Your objective: Which lines below fall between the one containing "CuGeP2(1 1 0)" and the one containing "Zn2Ge3O8, (100) film, slab"? Repeat them exactly, counting both of those lines, and add nothing else.

Extracted information:
* * * * *

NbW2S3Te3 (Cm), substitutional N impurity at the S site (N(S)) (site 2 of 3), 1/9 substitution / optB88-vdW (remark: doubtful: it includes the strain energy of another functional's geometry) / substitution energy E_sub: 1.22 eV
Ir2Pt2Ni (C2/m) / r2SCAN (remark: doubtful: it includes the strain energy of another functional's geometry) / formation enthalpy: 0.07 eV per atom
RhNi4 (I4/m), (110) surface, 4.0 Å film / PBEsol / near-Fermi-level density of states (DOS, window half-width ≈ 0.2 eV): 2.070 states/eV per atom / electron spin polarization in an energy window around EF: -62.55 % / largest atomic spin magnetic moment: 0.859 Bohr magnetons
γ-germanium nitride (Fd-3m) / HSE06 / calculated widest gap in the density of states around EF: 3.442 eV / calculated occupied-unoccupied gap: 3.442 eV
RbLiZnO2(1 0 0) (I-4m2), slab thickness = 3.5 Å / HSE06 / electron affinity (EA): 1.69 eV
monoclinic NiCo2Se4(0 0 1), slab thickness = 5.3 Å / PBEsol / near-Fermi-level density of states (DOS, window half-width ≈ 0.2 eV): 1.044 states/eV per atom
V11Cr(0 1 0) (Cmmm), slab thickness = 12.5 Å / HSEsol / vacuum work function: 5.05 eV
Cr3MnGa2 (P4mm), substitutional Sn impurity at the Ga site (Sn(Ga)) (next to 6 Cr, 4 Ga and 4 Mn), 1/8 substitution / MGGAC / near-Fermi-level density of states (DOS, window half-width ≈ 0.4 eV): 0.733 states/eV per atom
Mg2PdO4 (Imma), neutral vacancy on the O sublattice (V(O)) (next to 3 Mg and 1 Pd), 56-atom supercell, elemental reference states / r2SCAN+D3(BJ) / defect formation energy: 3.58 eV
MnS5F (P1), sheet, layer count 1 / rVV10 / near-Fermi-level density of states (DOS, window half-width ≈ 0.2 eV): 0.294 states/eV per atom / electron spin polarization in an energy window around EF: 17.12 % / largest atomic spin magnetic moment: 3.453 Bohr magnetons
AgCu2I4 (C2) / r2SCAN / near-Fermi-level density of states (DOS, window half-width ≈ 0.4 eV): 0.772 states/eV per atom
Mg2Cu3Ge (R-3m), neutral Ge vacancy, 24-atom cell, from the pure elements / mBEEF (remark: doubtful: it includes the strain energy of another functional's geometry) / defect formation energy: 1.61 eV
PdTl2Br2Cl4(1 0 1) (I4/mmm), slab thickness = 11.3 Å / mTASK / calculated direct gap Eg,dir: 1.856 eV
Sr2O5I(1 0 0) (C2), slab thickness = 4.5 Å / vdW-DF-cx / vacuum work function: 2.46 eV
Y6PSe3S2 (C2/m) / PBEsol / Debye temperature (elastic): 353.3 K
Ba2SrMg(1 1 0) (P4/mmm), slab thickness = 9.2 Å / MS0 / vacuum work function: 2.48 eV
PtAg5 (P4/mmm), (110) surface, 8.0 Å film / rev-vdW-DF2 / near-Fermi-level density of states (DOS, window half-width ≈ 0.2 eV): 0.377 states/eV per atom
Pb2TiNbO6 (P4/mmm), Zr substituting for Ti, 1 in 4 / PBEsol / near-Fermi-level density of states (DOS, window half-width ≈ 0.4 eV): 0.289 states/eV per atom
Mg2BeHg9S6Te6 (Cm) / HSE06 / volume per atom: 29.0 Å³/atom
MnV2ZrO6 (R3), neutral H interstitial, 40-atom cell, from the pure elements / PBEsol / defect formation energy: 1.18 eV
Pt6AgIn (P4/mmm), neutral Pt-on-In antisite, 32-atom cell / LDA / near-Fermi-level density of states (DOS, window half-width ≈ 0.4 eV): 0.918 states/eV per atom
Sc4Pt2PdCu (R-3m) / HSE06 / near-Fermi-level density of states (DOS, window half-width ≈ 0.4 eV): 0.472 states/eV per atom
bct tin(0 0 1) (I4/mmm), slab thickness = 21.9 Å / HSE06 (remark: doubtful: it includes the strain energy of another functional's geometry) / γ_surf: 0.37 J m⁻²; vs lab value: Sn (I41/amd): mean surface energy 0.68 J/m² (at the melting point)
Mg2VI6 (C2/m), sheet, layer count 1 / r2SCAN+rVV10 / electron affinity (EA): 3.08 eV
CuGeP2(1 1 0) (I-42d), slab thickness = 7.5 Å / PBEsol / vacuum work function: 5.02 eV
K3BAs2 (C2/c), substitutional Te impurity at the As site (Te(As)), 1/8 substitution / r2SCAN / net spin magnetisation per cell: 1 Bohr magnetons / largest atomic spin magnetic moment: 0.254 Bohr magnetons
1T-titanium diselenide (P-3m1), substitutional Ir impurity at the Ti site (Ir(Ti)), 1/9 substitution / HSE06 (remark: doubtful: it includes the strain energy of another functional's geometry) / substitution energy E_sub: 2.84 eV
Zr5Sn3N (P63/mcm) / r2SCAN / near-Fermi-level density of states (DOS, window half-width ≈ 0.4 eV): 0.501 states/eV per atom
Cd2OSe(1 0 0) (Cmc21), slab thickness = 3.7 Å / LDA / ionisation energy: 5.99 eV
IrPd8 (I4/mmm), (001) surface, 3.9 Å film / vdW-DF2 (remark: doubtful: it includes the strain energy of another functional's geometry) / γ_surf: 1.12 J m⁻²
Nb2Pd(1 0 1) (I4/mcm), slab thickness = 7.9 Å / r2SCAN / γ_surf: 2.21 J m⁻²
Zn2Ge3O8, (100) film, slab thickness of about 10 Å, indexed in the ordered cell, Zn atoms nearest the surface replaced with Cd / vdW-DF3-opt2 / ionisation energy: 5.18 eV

* * * * *

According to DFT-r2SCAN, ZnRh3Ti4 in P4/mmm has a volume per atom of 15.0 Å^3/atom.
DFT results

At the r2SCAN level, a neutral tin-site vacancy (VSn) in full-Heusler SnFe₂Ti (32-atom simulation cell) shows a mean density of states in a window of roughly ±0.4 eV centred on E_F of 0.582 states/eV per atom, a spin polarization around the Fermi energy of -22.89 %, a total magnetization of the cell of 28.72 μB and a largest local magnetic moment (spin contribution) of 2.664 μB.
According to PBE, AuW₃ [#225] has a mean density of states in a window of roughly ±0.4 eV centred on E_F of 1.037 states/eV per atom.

* * * * *

Result of the task:
CuGeP2(1 1 0) (I-42d), slab thickness = 7.5 Å / PBEsol / vacuum work function: 5.02 eV
K3BAs2 (C2/c), substitutional Te impurity at the As site (Te(As)), 1/8 substitution / r2SCAN / net spin magnetisation per cell: 1 Bohr magnetons / largest atomic spin magnetic moment: 0.254 Bohr magnetons
1T-titanium diselenide (P-3m1), substitutional Ir impurity at the Ti site (Ir(Ti)), 1/9 substitution / HSE06 (remark: doubtful: it includes the strain energy of another functional's geometry) / substitution energy E_sub: 2.84 eV
Zr5Sn3N (P63/mcm) / r2SCAN / near-Fermi-level density of states (DOS, window half-width ≈ 0.4 eV): 0.501 states/eV per atom
Cd2OSe(1 0 0) (Cmc21), slab thickness = 3.7 Å / LDA / ionisation energy: 5.99 eV
IrPd8 (I4/mmm), (001) surface, 3.9 Å film / vdW-DF2 (remark: doubtful: it includes the strain energy of another functional's geometry) / γ_surf: 1.12 J m⁻²
Nb2Pd(1 0 1) (I4/mcm), slab thickness = 7.9 Å / r2SCAN / γ_surf: 2.21 J m⁻²
Zn2Ge3O8, (100) film, slab thickness of about 10 Å, indexed in the ordered cell, Zn atoms nearest the surface replaced with Cd / vdW-DF3-opt2 / ionisation energy: 5.18 eV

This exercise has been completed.